● What the task asks
For the listing below, output exactly the lines from the line with "ML-r²SCAN shifted to the HSE06 gap+SOC" up to and including the line with "on triclinic C₁₇H₁₃FN₂OS", and no other lines.

● Listed records
▬▬▬

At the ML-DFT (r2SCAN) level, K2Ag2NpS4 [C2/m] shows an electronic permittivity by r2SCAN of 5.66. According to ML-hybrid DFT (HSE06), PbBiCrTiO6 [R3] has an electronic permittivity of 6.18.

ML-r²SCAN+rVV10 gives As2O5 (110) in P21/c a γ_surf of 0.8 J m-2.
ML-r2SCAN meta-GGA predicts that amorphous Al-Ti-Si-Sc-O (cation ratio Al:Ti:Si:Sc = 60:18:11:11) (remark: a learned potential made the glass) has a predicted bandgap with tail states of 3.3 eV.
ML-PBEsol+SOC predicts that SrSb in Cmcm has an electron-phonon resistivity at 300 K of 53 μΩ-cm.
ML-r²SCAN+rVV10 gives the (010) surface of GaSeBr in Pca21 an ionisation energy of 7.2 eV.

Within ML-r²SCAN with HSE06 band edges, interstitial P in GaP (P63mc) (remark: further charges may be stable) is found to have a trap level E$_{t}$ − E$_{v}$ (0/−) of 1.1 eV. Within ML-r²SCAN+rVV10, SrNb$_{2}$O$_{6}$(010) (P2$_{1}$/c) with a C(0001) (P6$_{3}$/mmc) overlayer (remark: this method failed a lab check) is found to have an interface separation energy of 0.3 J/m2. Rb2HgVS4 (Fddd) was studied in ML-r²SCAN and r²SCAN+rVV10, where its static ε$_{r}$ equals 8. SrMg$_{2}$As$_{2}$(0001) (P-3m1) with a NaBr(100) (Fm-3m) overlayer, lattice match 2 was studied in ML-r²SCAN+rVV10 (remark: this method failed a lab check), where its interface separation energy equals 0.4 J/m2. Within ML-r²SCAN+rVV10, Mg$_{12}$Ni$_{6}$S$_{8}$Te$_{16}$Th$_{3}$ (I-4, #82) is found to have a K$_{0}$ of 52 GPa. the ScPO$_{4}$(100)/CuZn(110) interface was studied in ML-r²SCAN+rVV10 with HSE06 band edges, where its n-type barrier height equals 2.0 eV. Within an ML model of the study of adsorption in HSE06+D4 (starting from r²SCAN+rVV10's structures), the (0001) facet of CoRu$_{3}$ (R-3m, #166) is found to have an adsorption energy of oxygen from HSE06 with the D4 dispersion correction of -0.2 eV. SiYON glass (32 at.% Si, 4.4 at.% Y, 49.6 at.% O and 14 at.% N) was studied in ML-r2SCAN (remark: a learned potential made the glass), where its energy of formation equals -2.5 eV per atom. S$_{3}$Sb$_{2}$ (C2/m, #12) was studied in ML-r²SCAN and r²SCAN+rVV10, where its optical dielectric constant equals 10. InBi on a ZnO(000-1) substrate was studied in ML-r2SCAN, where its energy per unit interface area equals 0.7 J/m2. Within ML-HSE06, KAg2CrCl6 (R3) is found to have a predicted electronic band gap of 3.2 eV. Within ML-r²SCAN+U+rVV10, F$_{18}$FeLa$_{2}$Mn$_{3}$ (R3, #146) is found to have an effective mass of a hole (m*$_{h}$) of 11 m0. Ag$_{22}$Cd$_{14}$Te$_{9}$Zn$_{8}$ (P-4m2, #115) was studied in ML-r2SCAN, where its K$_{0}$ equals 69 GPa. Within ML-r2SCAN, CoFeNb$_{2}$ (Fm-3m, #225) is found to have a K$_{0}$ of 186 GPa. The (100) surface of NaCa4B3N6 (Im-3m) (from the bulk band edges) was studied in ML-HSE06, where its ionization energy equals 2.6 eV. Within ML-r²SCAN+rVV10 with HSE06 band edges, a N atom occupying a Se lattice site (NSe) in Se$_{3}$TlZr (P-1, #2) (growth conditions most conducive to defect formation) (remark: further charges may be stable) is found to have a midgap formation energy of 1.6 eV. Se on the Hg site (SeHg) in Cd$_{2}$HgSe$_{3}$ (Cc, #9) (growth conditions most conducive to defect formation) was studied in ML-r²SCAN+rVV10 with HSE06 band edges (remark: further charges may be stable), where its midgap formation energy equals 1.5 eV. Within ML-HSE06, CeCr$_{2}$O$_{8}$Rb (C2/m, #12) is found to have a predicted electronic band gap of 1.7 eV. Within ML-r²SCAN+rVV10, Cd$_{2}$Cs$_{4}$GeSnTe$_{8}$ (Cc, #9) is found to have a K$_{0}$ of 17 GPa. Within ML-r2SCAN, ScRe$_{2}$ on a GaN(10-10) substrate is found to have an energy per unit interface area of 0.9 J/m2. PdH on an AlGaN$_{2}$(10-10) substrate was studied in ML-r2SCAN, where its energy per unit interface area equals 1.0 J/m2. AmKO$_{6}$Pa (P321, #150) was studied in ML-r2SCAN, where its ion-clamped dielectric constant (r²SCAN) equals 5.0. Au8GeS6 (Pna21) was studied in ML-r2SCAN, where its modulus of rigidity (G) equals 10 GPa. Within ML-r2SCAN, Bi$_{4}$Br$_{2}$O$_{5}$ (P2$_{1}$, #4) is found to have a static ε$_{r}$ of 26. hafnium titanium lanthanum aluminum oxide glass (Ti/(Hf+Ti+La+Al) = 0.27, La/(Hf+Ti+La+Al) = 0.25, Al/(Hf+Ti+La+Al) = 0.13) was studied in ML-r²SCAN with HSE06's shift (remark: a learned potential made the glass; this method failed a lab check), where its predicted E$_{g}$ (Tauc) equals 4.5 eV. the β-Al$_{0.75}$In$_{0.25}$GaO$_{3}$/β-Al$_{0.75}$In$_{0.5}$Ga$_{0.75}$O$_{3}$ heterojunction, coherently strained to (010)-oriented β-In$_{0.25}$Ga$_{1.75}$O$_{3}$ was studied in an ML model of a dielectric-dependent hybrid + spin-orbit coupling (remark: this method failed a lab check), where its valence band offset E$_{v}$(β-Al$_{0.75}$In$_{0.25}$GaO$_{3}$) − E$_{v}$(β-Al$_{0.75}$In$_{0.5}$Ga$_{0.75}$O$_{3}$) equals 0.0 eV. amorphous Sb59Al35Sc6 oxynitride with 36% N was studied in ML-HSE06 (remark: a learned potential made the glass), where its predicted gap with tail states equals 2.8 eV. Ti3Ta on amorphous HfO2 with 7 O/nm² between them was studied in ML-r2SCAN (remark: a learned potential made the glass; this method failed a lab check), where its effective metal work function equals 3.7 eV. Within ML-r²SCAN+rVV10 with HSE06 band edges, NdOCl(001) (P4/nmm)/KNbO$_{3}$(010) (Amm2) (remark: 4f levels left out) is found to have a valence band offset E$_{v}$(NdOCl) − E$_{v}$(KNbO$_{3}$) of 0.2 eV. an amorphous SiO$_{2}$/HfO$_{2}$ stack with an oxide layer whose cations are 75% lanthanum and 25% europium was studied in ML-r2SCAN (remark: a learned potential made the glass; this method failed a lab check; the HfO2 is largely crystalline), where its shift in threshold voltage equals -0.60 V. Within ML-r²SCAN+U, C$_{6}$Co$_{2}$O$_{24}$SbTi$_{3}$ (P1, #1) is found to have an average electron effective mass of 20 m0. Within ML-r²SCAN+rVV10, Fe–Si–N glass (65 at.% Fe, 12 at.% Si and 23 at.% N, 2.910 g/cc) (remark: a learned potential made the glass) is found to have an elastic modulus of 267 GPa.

▬▬▬

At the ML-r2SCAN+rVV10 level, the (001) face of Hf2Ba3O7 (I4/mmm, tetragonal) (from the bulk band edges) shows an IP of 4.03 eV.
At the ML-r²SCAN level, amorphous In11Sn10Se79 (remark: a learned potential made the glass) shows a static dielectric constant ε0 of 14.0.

▬▬▬

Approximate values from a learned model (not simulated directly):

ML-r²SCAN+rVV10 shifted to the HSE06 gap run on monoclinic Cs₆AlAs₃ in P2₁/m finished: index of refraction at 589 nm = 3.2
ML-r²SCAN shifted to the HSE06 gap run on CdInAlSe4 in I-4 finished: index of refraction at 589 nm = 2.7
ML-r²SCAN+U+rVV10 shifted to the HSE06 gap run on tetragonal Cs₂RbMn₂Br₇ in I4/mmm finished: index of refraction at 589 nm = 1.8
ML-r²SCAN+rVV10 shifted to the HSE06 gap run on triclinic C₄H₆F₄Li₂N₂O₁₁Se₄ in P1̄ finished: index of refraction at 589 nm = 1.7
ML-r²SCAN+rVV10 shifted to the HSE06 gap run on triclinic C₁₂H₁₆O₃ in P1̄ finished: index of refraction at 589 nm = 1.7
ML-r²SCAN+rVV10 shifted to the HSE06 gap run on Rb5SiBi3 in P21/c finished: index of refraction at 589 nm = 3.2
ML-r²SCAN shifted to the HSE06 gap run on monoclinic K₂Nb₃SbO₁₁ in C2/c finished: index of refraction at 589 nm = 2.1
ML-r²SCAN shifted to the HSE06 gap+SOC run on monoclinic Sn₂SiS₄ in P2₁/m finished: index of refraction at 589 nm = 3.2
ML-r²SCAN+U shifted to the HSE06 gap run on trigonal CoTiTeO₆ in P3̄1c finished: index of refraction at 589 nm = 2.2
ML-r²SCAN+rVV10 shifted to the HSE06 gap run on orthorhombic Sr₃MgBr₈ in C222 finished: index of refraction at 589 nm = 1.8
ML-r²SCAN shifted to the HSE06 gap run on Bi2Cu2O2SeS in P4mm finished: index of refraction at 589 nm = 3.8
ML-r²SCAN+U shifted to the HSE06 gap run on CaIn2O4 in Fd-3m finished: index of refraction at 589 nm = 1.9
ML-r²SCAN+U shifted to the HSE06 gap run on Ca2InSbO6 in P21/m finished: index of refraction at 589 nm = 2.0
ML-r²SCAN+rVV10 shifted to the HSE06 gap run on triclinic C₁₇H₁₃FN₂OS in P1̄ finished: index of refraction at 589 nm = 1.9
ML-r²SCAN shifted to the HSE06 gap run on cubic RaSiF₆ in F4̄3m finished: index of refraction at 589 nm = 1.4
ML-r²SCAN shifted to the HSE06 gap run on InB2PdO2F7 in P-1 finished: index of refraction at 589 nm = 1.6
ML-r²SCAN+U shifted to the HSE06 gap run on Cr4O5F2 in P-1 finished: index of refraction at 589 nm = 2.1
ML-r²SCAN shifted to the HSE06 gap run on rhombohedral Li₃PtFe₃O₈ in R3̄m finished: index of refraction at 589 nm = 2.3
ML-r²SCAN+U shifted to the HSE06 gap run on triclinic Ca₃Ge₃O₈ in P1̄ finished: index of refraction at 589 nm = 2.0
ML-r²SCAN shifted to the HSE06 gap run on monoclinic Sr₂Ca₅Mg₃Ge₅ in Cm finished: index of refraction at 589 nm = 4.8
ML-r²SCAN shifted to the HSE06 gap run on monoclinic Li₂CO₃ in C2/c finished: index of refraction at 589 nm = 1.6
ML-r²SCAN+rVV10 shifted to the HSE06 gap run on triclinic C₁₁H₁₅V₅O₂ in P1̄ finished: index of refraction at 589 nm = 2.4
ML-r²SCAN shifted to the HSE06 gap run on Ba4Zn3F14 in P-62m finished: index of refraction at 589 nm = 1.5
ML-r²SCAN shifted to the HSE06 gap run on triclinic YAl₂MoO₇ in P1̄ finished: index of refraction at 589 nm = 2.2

▬▬▬

● Exercise answer
ML-r²SCAN shifted to the HSE06 gap+SOC run on monoclinic Sn₂SiS₄ in P2₁/m finished: index of refraction at 589 nm = 3.2
ML-r²SCAN+U shifted to the HSE06 gap run on trigonal CoTiTeO₆ in P3̄1c finished: index of refraction at 589 nm = 2.2
ML-r²SCAN+rVV10 shifted to the HSE06 gap run on orthorhombic Sr₃MgBr₈ in C222 finished: index of refraction at 589 nm = 1.8
ML-r²SCAN shifted to the HSE06 gap run on Bi2Cu2O2SeS in P4mm finished: index of refraction at 589 nm = 3.8
ML-r²SCAN+U shifted to the HSE06 gap run on CaIn2O4 in Fd-3m finished: index of refraction at 589 nm = 1.9
ML-r²SCAN+U shifted to the HSE06 gap run on Ca2InSbO6 in P21/m finished: index of refraction at 589 nm = 2.0
ML-r²SCAN+rVV10 shifted to the HSE06 gap run on triclinic C₁₇H₁₃FN₂OS in P1̄ finished: index of refraction at 589 nm = 1.9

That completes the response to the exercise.